#### WORK ORDER:
Extract from the entries below, exactly as given, only the lines from the line containing "F 7.321 0.004 30.697" to the line containing "F -0.019 4.245 23.231", both lines included.
(DATA PROVIDED begins)
Relaxed structures: Fm-3m BaF2(111) on Fm-3m Cs2TeCl6(111)

3 cells of BaF2(111) on 1 of Cs2TeCl6(111), with [11-2] along [10-1]; the film is strained by −2.6% and −2.6% in the plane and +2.4% along its normal. The learned potential PET-MAD placed the film on the substrate, for up to three pairs of terminations. DFT then relaxed up to 6 Å on each side of the interface, with the rest of the substrate held and the rest of the film rigid, and the same atoms of each slab alone.

The interface (18 Ba, 24 Cl, 8 Cs, 36 F and 4 Te atoms), relaxed in r2SCAN+rVV10:
90
Lattice="7.3418 0 0 -3.6709 6.3582 0 0 0 57.6" pbc="T T F"
Cl 1.823 1.06 7.003
Cl 5.518 1.053 7.007
Cl 3.67 4.254 6.997
Cs 0.005 4.24 7.076
Te 0.003 0.001 8.439
Cl 0.001 2.074 9.948
Cl -1.871 5.323 9.948
Cl 1.874 5.322 9.948
Cs 3.676 2.125 10.017
Cs 0 0 13.002
Cl 3.671 0.037 13.028
Cl 1.868 3.161 13.028
Cl 5.474 3.161 13.028
Te 3.671 2.119 14.5
Cl 1.868 1.078 15.973
Cl 5.474 1.078 15.973
Cs 0 4.239 15.999
Cl 3.671 4.202 15.973
Cs 3.671 2.119 18.996
Cl 0 2.157 19.023
Cl -1.803 5.28 19.023
Cl 1.803 5.28 19.023
Te 0 4.239 20.495
Cs 0 0 21.993
Cl -1.803 3.198 21.967
Cl 1.803 3.198 21.967
Cl 0 6.321 21.967
Cl 1.762 1.04 25.026
Cl 5.571 1.018 25.023
Cs 0.003 4.245 24.99
Cl 3.687 4.327 25.023
Te 0.001 0.009 26.586
Cs 3.673 2.13 27.691
Cl -0.017 2.129 28.004
Cl -1.825 5.321 28.003
Cl 1.839 5.289 27.998
F 3.651 2.123 30.492
F -0.021 4.242 30.642
F 7.321 0.004 30.697
Ba -1.218 2.123 31.488
Ba 2.413 4.264 31.486
Ba -1.257 6.34 31.486
F 4.858 0.024 32.451
F 1.229 2.126 32.452
F 4.863 4.218 32.451
F 6.106 2.123 34.148
F 2.422 4.25 34.148
F -1.249 6.355 34.148
Ba 4.872 0.006 35.124
Ba 1.205 2.123 35.124
Ba 4.872 4.241 35.123
F 7.321 0.004 36.076
F 3.65 2.123 36.076
F -0.021 4.243 36.076
F 4.874 0.006 37.819
F 1.203 2.125 37.819
F 4.874 4.245 37.819
Ba 7.321 0.005 38.768
Ba 3.65 2.125 38.768
Ba -0.02 4.244 38.768
F 2.426 0.004 39.715
F 6.097 2.123 39.715
F 2.426 4.243 39.715
F 7.322 0.006 41.458
F 3.651 2.125 41.458
F -0.02 4.245 41.458
Ba 2.427 0.005 42.406
Ba 6.098 2.125 42.406
Ba 2.427 4.244 42.406
F 4.874 0.004 43.354
F 1.203 2.123 43.354
F 4.874 4.243 43.354
F 2.427 0.006 45.097
F 6.098 2.125 45.097
F 2.427 4.245 45.097
Ba 4.872 0.005 46.056
Ba 1.201 2.124 46.056
Ba 4.872 4.244 46.056
F 7.322 0.005 47.019
F 3.651 2.125 47.019
F -0.02 4.244 47.019
F 4.874 0.002 48.725
F 1.203 2.121 48.725
F 4.873 4.24 48.725
Ba 7.319 0.001 49.692
Ba 3.648 2.12 49.692
Ba -0.023 4.239 49.692
F 2.427 0.002 50.593
F 6.098 2.121 50.593
F 2.427 4.24 50.593

The strained slab of Fm-3m BaF2(111) alone (18 Ba and 36 F atoms), relaxed in r2SCAN+rVV10:
54
Lattice="7.3418 0 0 -3.6709 6.3582 0 0 0 33.6" pbc="T T F"
F 7.321 0.008 6.796
F 3.65 2.127 6.795
F -0.02 4.247 6.795
Ba 2.426 0.006 7.697
Ba 6.097 2.125 7.696
Ba 2.426 4.245 7.695
F 4.873 0.006 8.664
F 1.202 2.126 8.662
F 4.873 4.244 8.663
F 2.427 0.007 10.368
F 6.098 2.127 10.367
F 2.428 4.246 10.367
Ba 4.874 0.004 11.331
Ba 1.204 2.123 11.33
Ba 4.873 4.244 11.331
F 7.322 0.005 12.288
F 3.651 2.124 12.288
F -0.02 4.243 12.288
F 4.875 0.006 14.031
F 1.204 2.126 14.031
F 4.875 4.245 14.031
Ba 7.322 0.006 14.98
Ba 3.651 2.125 14.98
Ba -0.019 4.245 14.98
F 2.427 0.005 15.927
F 6.098 2.124 15.927
F 2.427 4.243 15.927
F 7.323 0.006 17.67
F 3.652 2.126 17.67
F -0.019 4.245 17.67
Ba 2.428 0.006 18.618
Ba 6.099 2.125 18.618
Ba 2.428 4.245 18.618
F 4.875 0.005 19.566
F 1.204 2.124 19.566
F 4.875 4.243 19.566
F 2.428 0.006 21.309
F 6.099 2.126 21.309
F 2.428 4.245 21.309
Ba 4.873 0.005 22.268
Ba 1.202 2.125 22.268
Ba 4.873 4.244 22.268
F 7.323 0.006 23.231
F 3.652 2.125 23.231
F -0.019 4.245 23.231
F 4.875 0.002 24.937
F 1.204 2.122 24.937
F 4.875 4.241 24.937
Ba 7.32 0.001 25.904
Ba 3.649 2.121 25.904
Ba -0.022 4.24 25.904
F 2.428 0.002 26.805
F 6.099 2.122 26.805
F 2.428 4.241 26.805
(DATA PROVIDED ends)
#### RESPONSE TO THIS TASK:
F 7.321 0.004 30.697
Ba -1.218 2.123 31.488
Ba 2.413 4.264 31.486
Ba -1.257 6.34 31.486
F 4.858 0.024 32.451
F 1.229 2.126 32.452
F 4.863 4.218 32.451
F 6.106 2.123 34.148
F 2.422 4.25 34.148
F -1.249 6.355 34.148
Ba 4.872 0.006 35.124
Ba 1.205 2.123 35.124
Ba 4.872 4.241 35.123
F 7.321 0.004 36.076
F 3.65 2.123 36.076
F -0.021 4.243 36.076
F 4.874 0.006 37.819
F 1.203 2.125 37.819
F 4.874 4.245 37.819
Ba 7.321 0.005 38.768
Ba 3.65 2.125 38.768
Ba -0.02 4.244 38.768
F 2.426 0.004 39.715
F 6.097 2.123 39.715
F 2.426 4.243 39.715
F 7.322 0.006 41.458
F 3.651 2.125 41.458
F -0.02 4.245 41.458
Ba 2.427 0.005 42.406
Ba 6.098 2.125 42.406
Ba 2.427 4.244 42.406
F 4.874 0.004 43.354
F 1.203 2.123 43.354
F 4.874 4.243 43.354
F 2.427 0.006 45.097
F 6.098 2.125 45.097
F 2.427 4.245 45.097
Ba 4.872 0.005 46.056
Ba 1.201 2.124 46.056
Ba 4.872 4.244 46.056
F 7.322 0.005 47.019
F 3.651 2.125 47.019
F -0.02 4.244 47.019
F 4.874 0.002 48.725
F 1.203 2.121 48.725
F 4.873 4.24 48.725
Ba 7.319 0.001 49.692
Ba 3.648 2.12 49.692
Ba -0.023 4.239 49.692
F 2.427 0.002 50.593
F 6.098 2.121 50.593
F 2.427 4.24 50.593

The strained slab of Fm-3m BaF2(111) alone (18 Ba and 36 F atoms), relaxed in r2SCAN+rVV10:
54
Lattice="7.3418 0 0 -3.6709 6.3582 0 0 0 33.6" pbc="T T F"
F 7.321 0.008 6.796
F 3.65 2.127 6.795
F -0.02 4.247 6.795
Ba 2.426 0.006 7.697
Ba 6.097 2.125 7.696
Ba 2.426 4.245 7.695
F 4.873 0.006 8.664
F 1.202 2.126 8.662
F 4.873 4.244 8.663
F 2.427 0.007 10.368
F 6.098 2.127 10.367
F 2.428 4.246 10.367
Ba 4.874 0.004 11.331
Ba 1.204 2.123 11.33
Ba 4.873 4.244 11.331
F 7.322 0.005 12.288
F 3.651 2.124 12.288
F -0.02 4.243 12.288
F 4.875 0.006 14.031
F 1.204 2.126 14.031
F 4.875 4.245 14.031
Ba 7.322 0.006 14.98
Ba 3.651 2.125 14.98
Ba -0.019 4.245 14.98
F 2.427 0.005 15.927
F 6.098 2.124 15.927
F 2.427 4.243 15.927
F 7.323 0.006 17.67
F 3.652 2.126 17.67
F -0.019 4.245 17.67
Ba 2.428 0.006 18.618
Ba 6.099 2.125 18.618
Ba 2.428 4.245 18.618
F 4.875 0.005 19.566
F 1.204 2.124 19.566
F 4.875 4.243 19.566
F 2.428 0.006 21.309
F 6.099 2.126 21.309
F 2.428 4.245 21.309
Ba 4.873 0.005 22.268
Ba 1.202 2.125 22.268
Ba 4.873 4.244 22.268
F 7.323 0.006 23.231
F 3.652 2.125 23.231
F -0.019 4.245 23.231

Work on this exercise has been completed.